* [ACTIVITY]:
Please transcribe exactly, and only, the lines of the data below between the line holding "(bonded to 2" and the line holding "Al atom (bonded", inclusive.
DATASET RECORDS START
{"formula": "Lu2ReC2", "sg": "Pnma", "case": "r2SCAN structure, axes b < a < c", "xc": "r²SCAN + SOC", "specific Sharvin conductance, (001) plane [×10¹⁵ S/m²]": 0.227, "specific Sharvin conductance, (100) plane [×10¹⁵ S/m²]": 0.283, "specific Sharvin conductance, (010) plane [×10¹⁵ S/m²]": 0.301, "specific Sharvin conductance, (110) plane [×10¹⁵ S/m²]": 0.311, "specific Sharvin conductance, (101) plane [×10¹⁵ S/m²]": 0.259, "specific Sharvin conductance, (011) plane [×10¹⁵ S/m²]": 0.310}
{"formula": "a-InGaO (In:Ga = 1:2)", "case": "O atom (bonded to 2 In and 1 Ga; to 2 In and 2 Ga without the defect; 3.84 Å from the defect) at an O vacancy holding two H (charge +2; as one H on metal and a hydroxyl; the missing O was bonded to 1 In and 2 Ga; nearest metals Ga at 1.8 Å, In at 2.1 Å, Ga at 2.2 Å, In at 3.3 Å and Ga at 3.6 Å)", "xc": "LAK on r²SCAN geometries", "remark": "such values missed their lab check; a learned potential made the glass; the structure isn't a minimum in HSE06", "¹⁷O quadrupole coupling C_Q (eQV_zz/h) [MHz]": 5.97}
{"formula": "amorphous InGaZnO4 (cooled at 3 K/ps)", "case": "O atom (bonded to 1 In, 1 Ga and 2 Zn; 3.07 Å from the defect) at an O vacancy (charge +2; the missing O was bonded to 1 In, 1 Ga and 2 Zn; nearest metals Zn at 2.1 Å, Zn at 2.3 Å, In at 2.5 Å, Zn at 3.0 Å and Ga at 3.1 Å)", "xc": "LAK on r²SCAN geometries", "remark": "such values missed their lab check; a learned potential made the glass; includes a lasting rearrangement of the glass", "¹⁷O quadrupole coupling C_Q (eQV_zz/h) [MHz]": -1.38}
{"formula": "pristine NiAl(110)", "case": "surface Al atom (bonded to 6 Ni and 4 Al, and to N and Si of the adsorbate; level with the adsorbate-free surface's top heavy atom) beside reacted trisilylamine (split into H7NSi3 (on Al and Ni) and 2 × H (on Ni)), 1.08 nm⁻² coverage", "xc": "r²SCAN on r²SCAN+rVV10 geometries", "remark": "other products may be lower", "Bader effective charge of aluminum in the ground state [e]": 1.91, "Al Bader charge (core-hole state, incl. hole charge) [e]": 0.47}
{"formula": "bond-cleaving attack of water, assisted by F⁻, on the Si–N bond of the Si3N4 cluster model Si(NHSiH3)2F-NHSiH3 in the aqueous phase", "case": "associative attack at 1 molar etchant, with 3 more water molecules included explicitly", "xc": "ωB97M-V/C-PCM//B3LYP-D4", "remark": "this method missed its lab check; ωB97M-V's Si-N barriers are far below those from measured etch rates", "Gibbs energy of activation at 25 °C taken as the largest increase from the reactants or any preceding minimum [kJ mol⁻¹]": 62.7, "per-bond log10 TST rate (rate in s⁻¹) for 1 M etchant at T = 25 °C": 1.8}
{"formula": "a-Al2O3 (7.2 OH/nm²)", "case": "C atom (bonded to O and Ru; one of 2 alike) of intact adsorbed RuCpEt(CO)2, 0.90 nm⁻² coverage", "xc": "r²SCAN ΔSCF on r²SCAN+rVV10 geometries", "remark": "not checked against measurements; one small patch, and a learned potential made the glass; the surface is metastable, as it has a lower form", "core-level C 1s binding-energy shift (relative to C bonded to O and Ru in gaseous RuCpEt(CO)2) [eV]": -0.07, "initial-state part of the C 1s shift (relative to C bonded to O and Ru in gaseous RuCpEt(CO)2) [eV]": 0.66, "final-state (screening) part of the C 1s shift (relative to C bonded to O and Ru in gaseous RuCpEt(CO)2) [eV]": -0.73}
{"formula": "clean Ru(0001) surface", "case": "(cyclopentadienyl)trimethoxohafnium adsorbed on a full inhibitor layer of butanethiol (bound by BuSH → C4H9S* + ½ H2; 5.7 per nm²), less one molecule per cell,, 1.57 nm² slab cell, gas phase at 10 Pa", "xc": "transition-state theory on rev-vdW-DF2//r²SCAN+rVV10", "remark": "not checked against measurements; with estimated vibrations", "log10 of the equilibrium fractional coverage by the intact molecule at 250 °C, ignoring reactions": -10.1}
{"formula": "(101)-oriented alpha-cristobalite SiO2 with 4.9 Q3 Si-OH surface sites per nm²", "case": "band of the antisymmetric Si-O stretch of O bonded to two Si (one mode per cell) at the reacting site after the step O-SiH3* + H2O → O-SiH2(OH)* + H2 (earlier: SiH3(NiPr2) binds at O-H and loses NiPr2 as HNiPr2), 1.6 nm² surface cell", "xc": "r²SCAN+rVV10", "remark": "not checked against measurements; the product may have lower forms", "IR intensity per cell from the dynamic dipole normal to the surface [km/mol]": 280}
{"formula": "gas-phase DI channel e⁻ + GaOI → 2e⁻ + GaI⁺ + O", "xc": "ωB97M-V//ωB97X-D3(BJ)", "remark": "not checked against measurements", "0 K thermochemical threshold energy [eV]": 12.13}
{"formula": "O vacancy in the vicinity of the a-In2O3/a-HfO2 interface", "case": "at a depth of 1.3 Å in amorphous In2O3 from interface 1, with 1 Hf and 3 In nearest neighbors", "xc": "TASK", "remark": "one site in one model; one charge is only metastable; the glass itself may hold the carrier; a nearby site is lower; a lower state of another sort isn't counted; not converged with the cell's size; a lower structure may be missing; the same calculation in HSE06 missed its lab check", "(+2/0) charge transition level above the VBM of amorphous In2O3 [eV]": 2.57}
{"formula": "monoclinic ordered In0.125Al0.875N", "sg": "Cm", "case": "interstitial titanium atom (Ti(i)), alloy with ordered site occupancies", "xc": "DD-RSH-CAM", "remark": "a lower state may be missing; this method missed its lab check on levels", "photoluminescence linewidth at 300 K for recombination of a valence-band hole with the defect in charge state +2 [eV]": 0.65}
{"formula": "the gas-phase reaction GeI2 → GeI + I", "xc": "a collision-limit estimate on r²SCAN-D4//PBE0-D3(BJ)", "remark": "not checked against measurements; spin-orbit coupling is treated only roughly", "maximum possible log10 k∞ at 200 °C, k∞ in s⁻¹": -13.0, "maximum possible log10 k∞ at 300 °C, k∞ in s⁻¹": -8.0, "maximum possible log10 k∞ at 400 °C, k∞ in s⁻¹": -4.5}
Simulation summary

MgHfO₃ (magnesium hafnium oxide) (space group No. 99) was studied in DFT-PBEsol, where its electron effective mass equals 0.40 mₑ.

Within DFT-PBEsol, Sr2SbCl (space group P3m1) is found to have an electron effective mass of 0.28 mₑ.

ferroelectric orthorhombic HfO₂ (at a pressure of 10 GPa) was studied in DFT (r2SCAN), where its electron effective mass equals 1.68 mₑ.

A sheet of Bi2S3 (+1% biaxial strain in its plane) was studied in DFT (r2SCAN), where its electron effective mass equals 0.16 mₑ.

ordered AlSe₀.₇₅S₀.₂₅ (space group No. 8) (keeping the Ga₄Se₃S lattice) was studied in rev-vdW-DF2 (remark: doubtful), where its electron effective mass equals 0.41 mₑ.

Within DFT-PBE, InAlO₃ (indium aluminum oxide) (space group No. 155) (-2.25% biaxial (112̄0) strain at constant perpendicular cell length) is found to have an electron effective mass of 0.27 mₑ.

Within DFT-PBEsol, Ba₂ZrSnO₆ (barium zirconium tin oxide) (space group No. 123) is found to have an electron effective mass of 0.39 mₑ.

TaVO₅ (tantalum vanadium oxide) (space group No. 6) (at a pressure of 20 GPa) was studied in DFT-PBE (remark: doubtful), where its electron effective mass equals 0.88 mₑ.

ScAlO₃ (scandium aluminum oxide) (space group No. 160) (+1% strain applied along the [112̄0] axis) was studied in rev-vdW-DF2 (remark: doubtful), where its electron effective mass equals 1.64 mₑ.

La2YAl3O9 (space group P4/mmm) (-0.75% biaxial strain in the (001) plane) was studied in LAK, where its electron effective mass equals 0.51 mₑ.

Within DFT-PBE, BaCd₂P₂ (barium cadmium phosphide) (space group No. 164) (remark: doubtful) is found to have an electron effective mass of 0.15 mₑ.

Cl₅ILi₆ (space group No. 65) was studied in DFT-PBE, where its electron effective mass equals 0.43 mₑ.

A two-dimensional structure of BiS₃Sb (in-plane εxx = εyy = +1.5%) was studied in SCAN, where its electron effective mass equals 0.16 mₑ.

La₃YO₆ (lanthanum yttrium oxide) (space group No. 6) (-1.5% biaxial strain parallel to (001)) was studied in DFT-PBEsol (remark: doubtful), where its electron effective mass equals 1.19 mₑ.

Ga₂AlN₃ (gallium aluminum nitride) (space group No. 156) (+2.4% strain along [112̄0], no Poisson relaxation) was studied in DFT (LDA), where its electron effective mass equals 0.23 mₑ.

Within DFT-PBEsol, orthorhombic tridymite (O₂Si) (space group No. 20) (+3% strain applied along the [010] axis) is found to have an electron effective mass of 0.56 mₑ. Experiment gives O2Si (amorphous) an electron mass of 0.5 m_e (film, tunnelling effective mass, thermally grown thin oxide, Fowler-Nordheim tunnelling).

Cu₂GaAlO₄ (copper gallium aluminum oxide) (space group No. 164) (-0.5% strain applied along the [112̄0] axis) was studied in DFT (LDA), where its electron effective mass equals 0.55 mₑ.

Within DFT-PBEsol, Mg₂Na₄S₃Se (space group No. 1) is found to have an electron effective mass of 0.28 mₑ.

Within LDA+U, Ba₂TiSnO₆ (barium titanium tin oxide) (space group No. 38) is found to have an electron effective mass of 0.31 mₑ.

Within DFT (r2SCAN), Li₃PS₄ (space group No. 121) is found to have an electron effective mass of 1.14 mₑ.

orthorhombic perovskite BaO₃Pb (-0.5% strain applied along the [100] axis) was studied in DFT-PBEsol (remark: doubtful: the gap is so narrow that the bands may be inverted), where its electron effective mass equals 0.56 mₑ.

Within GLLB-SC, Ti3Pt3Ge2Si (space group I-4m2) (remark: doubtful) is found to have an electron effective mass of 0.55 mₑ.

Within DFT-PBE, Ge₂SbTe₅Y (space group No. 156) (at a pressure of 2 GPa) is found to have an electron effective mass of 0.37 mₑ.

Within WC, Mg5ZnS6 (space group C2/m) (-1% uniaxial strain along [100]) is found to have an electron effective mass of 0.36 mₑ.

Within DFT (LDA), MoSSe₃W (space group No. 156) (+3% strain along [0001], no Poisson relaxation) (remark: doubtful) is found to have an electron effective mass of 0.60 mₑ.

Within r2SCAN+rVV10, Al₅As₃GaP₃ (space group No. 156) (+2% biaxial (0001) strain at constant perpendicular cell length) (remark: doubtful) is found to have an electron effective mass of 0.17 mₑ.

Within DFT (r2SCAN), Cs2NaLaF6 (space group Fm-3m) is found to have an electron effective mass of 0.47 mₑ.

CaGa₄O₇ (calcium gallium oxide) (space group No. 15) (-2% biaxial strain parallel to (001)) was studied in DFT-PBE, where its electron effective mass equals 0.36 mₑ.

ordered Cd₀.₂₅Zn₀.₇₅S (space group No. 38) was studied in DFT-PBEsol, where its electron effective mass equals 0.17 mₑ.

Within MS2, HgPb₅S₃Te₃ (space group No. 156) (remark: doubtful: the gap is so narrow that the bands may be inverted) is found to have an electron effective mass of 0.15 mₑ.

A two-dimensional structure of In₈SSe₅Te₂ was studied in PBE+D3(BJ), where its electron effective mass equals 0.18 mₑ.

ordered Ge₀.₂Si₀.₈ (space group No. 74) was studied in DFT-PBE, where its electron effective mass equals 0.25 mₑ.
DATASET RECORDS END
* [SOLUTION FOR THIS EXERCISE]:
{"formula": "a-InGaO (In:Ga = 1:2)", "case": "O atom (bonded to 2 In and 1 Ga; to 2 In and 2 Ga without the defect; 3.84 Å from the defect) at an O vacancy holding two H (charge +2; as one H on metal and a hydroxyl; the missing O was bonded to 1 In and 2 Ga; nearest metals Ga at 1.8 Å, In at 2.1 Å, Ga at 2.2 Å, In at 3.3 Å and Ga at 3.6 Å)", "xc": "LAK on r²SCAN geometries", "remark": "such values missed their lab check; a learned potential made the glass; the structure isn't a minimum in HSE06", "¹⁷O quadrupole coupling C_Q (eQV_zz/h) [MHz]": 5.97}
{"formula": "amorphous InGaZnO4 (cooled at 3 K/ps)", "case": "O atom (bonded to 1 In, 1 Ga and 2 Zn; 3.07 Å from the defect) at an O vacancy (charge +2; the missing O was bonded to 1 In, 1 Ga and 2 Zn; nearest metals Zn at 2.1 Å, Zn at 2.3 Å, In at 2.5 Å, Zn at 3.0 Å and Ga at 3.1 Å)", "xc": "LAK on r²SCAN geometries", "remark": "such values missed their lab check; a learned potential made the glass; includes a lasting rearrangement of the glass", "¹⁷O quadrupole coupling C_Q (eQV_zz/h) [MHz]": -1.38}
{"formula": "pristine NiAl(110)", "case": "surface Al atom (bonded to 6 Ni and 4 Al, and to N and Si of the adsorbate; level with the adsorbate-free surface's top heavy atom) beside reacted trisilylamine (split into H7NSi3 (on Al and Ni) and 2 × H (on Ni)), 1.08 nm⁻² coverage", "xc": "r²SCAN on r²SCAN+rVV10 geometries", "remark": "other products may be lower", "Bader effective charge of aluminum in the ground state [e]": 1.91, "Al Bader charge (core-hole state, incl. hole charge) [e]": 0.47}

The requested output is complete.